§ **Task requirements**:
For the listing below, show each line that includes the string "structures".

§ **Source information**:

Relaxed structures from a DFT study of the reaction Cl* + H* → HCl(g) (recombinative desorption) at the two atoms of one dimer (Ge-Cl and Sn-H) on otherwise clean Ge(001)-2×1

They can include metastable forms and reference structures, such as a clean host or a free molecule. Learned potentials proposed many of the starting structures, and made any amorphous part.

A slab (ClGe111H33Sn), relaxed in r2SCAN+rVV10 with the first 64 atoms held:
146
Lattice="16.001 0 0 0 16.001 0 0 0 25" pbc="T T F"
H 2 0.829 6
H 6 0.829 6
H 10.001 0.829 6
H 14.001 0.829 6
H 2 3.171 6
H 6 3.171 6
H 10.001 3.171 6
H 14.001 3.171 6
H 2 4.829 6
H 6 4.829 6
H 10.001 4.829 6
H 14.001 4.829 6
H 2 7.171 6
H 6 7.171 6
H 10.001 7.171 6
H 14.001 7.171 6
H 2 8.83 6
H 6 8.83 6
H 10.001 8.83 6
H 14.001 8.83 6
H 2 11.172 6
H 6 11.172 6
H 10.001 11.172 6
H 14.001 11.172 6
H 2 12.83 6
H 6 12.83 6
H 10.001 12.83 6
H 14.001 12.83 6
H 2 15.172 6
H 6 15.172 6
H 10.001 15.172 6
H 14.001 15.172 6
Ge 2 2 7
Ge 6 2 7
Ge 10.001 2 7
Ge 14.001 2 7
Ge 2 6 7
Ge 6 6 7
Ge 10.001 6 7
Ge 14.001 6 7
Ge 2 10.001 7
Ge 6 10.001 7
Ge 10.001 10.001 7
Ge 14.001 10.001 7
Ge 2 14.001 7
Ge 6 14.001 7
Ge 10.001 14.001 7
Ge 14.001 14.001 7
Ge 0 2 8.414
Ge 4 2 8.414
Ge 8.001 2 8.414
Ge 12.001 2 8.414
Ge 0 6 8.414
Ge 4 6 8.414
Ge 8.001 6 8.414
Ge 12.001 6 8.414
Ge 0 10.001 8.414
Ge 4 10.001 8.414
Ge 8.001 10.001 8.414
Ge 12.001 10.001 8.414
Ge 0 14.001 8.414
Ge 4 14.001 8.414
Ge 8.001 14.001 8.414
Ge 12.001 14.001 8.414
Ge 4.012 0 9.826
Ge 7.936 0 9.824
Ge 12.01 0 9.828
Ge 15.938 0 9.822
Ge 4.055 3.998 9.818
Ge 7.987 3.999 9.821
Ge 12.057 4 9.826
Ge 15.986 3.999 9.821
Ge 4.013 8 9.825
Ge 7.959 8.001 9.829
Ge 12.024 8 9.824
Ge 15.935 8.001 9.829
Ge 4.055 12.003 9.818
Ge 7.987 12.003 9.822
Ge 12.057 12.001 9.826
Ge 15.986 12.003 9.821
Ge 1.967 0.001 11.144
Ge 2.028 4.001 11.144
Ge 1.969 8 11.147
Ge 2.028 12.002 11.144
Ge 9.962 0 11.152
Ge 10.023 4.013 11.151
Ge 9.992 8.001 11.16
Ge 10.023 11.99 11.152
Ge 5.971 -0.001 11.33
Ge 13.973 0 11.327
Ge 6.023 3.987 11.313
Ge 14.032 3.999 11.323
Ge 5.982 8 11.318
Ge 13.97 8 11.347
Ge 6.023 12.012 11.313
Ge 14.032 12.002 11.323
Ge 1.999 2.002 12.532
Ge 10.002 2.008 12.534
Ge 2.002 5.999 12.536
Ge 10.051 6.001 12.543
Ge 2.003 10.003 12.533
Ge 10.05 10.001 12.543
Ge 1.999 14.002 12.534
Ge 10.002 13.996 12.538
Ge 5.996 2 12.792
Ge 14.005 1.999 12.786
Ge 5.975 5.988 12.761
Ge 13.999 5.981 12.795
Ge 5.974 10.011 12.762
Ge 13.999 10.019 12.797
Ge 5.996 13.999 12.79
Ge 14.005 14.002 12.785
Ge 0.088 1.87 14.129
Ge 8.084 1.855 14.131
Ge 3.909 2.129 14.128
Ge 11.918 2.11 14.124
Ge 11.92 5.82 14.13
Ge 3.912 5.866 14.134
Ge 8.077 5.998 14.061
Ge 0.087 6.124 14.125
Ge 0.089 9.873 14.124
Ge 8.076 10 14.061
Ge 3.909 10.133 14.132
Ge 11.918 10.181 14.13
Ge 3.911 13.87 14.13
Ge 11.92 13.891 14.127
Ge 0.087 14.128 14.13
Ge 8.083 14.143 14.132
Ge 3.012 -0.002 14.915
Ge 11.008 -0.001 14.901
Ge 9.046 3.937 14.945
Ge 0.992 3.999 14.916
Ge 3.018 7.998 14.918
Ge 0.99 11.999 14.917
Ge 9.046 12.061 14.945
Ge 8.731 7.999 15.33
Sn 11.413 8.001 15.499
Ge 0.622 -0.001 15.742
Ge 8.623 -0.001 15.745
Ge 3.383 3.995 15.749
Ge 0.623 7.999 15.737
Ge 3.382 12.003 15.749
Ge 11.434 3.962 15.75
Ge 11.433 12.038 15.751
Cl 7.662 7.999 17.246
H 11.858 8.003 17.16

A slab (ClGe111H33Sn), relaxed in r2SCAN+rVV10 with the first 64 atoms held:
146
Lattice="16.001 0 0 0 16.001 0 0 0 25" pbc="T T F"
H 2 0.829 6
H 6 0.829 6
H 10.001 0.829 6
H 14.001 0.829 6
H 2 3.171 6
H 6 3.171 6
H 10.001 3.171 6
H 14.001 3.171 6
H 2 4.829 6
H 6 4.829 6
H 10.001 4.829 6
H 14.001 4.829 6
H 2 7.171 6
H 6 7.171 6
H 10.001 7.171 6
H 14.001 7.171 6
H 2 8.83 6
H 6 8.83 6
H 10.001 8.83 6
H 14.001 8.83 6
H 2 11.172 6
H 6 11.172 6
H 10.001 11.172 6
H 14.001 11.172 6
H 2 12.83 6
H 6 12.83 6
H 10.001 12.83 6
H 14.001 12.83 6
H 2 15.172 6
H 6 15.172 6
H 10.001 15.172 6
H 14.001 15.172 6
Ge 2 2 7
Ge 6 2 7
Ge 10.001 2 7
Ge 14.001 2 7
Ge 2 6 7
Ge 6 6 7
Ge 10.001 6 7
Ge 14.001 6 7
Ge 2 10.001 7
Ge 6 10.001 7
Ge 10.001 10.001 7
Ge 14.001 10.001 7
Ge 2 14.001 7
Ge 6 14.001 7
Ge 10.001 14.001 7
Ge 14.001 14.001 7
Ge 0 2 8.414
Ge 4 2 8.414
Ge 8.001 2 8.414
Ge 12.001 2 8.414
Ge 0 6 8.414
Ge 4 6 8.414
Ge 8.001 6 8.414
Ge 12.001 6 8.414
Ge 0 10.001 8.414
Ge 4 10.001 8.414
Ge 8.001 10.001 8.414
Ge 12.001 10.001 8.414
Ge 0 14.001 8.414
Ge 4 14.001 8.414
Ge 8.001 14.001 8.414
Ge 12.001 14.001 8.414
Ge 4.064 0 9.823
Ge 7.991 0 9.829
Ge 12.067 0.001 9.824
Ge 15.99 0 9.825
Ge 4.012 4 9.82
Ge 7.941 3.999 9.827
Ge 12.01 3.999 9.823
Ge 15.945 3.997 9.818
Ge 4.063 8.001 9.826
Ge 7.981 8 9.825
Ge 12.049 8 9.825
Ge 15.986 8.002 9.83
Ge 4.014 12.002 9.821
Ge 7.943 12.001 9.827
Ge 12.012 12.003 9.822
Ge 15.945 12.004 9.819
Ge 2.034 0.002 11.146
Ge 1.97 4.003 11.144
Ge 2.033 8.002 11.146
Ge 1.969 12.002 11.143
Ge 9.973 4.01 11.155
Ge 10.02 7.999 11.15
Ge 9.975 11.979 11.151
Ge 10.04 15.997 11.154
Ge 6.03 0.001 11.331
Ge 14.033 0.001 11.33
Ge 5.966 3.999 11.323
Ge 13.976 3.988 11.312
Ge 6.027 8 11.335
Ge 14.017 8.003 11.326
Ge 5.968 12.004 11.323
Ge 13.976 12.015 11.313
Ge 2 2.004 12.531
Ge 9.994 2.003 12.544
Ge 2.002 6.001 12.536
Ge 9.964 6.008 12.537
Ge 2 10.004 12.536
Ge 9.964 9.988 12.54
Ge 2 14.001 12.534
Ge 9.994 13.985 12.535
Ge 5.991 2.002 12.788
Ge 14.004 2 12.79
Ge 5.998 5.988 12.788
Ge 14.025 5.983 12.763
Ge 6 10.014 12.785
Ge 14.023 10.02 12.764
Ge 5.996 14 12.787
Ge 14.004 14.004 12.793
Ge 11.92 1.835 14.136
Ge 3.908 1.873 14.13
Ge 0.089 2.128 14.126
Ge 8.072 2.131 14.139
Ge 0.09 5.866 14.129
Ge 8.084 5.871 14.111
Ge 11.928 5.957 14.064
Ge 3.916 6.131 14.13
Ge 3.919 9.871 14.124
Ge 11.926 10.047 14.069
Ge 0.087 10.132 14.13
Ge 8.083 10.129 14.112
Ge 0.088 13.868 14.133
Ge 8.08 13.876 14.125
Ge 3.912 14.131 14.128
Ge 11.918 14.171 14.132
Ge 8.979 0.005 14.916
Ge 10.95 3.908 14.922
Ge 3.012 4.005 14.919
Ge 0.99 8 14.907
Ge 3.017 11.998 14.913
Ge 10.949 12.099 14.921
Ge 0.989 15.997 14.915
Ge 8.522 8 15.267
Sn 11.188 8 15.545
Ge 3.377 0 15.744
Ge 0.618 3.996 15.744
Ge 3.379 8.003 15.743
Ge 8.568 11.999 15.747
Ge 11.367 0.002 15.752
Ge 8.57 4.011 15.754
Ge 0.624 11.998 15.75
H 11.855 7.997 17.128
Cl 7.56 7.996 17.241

§ **Solution to the exercise**:
Relaxed structures from a DFT study of the reaction Cl* + H* → HCl(g) (recombinative desorption) at the two atoms of one dimer (Ge-Cl and Sn-H) on otherwise clean Ge(001)-2×1
They can include metastable forms and reference structures, such as a clean host or a free molecule. Learned potentials proposed many of the starting structures, and made any amorphous part.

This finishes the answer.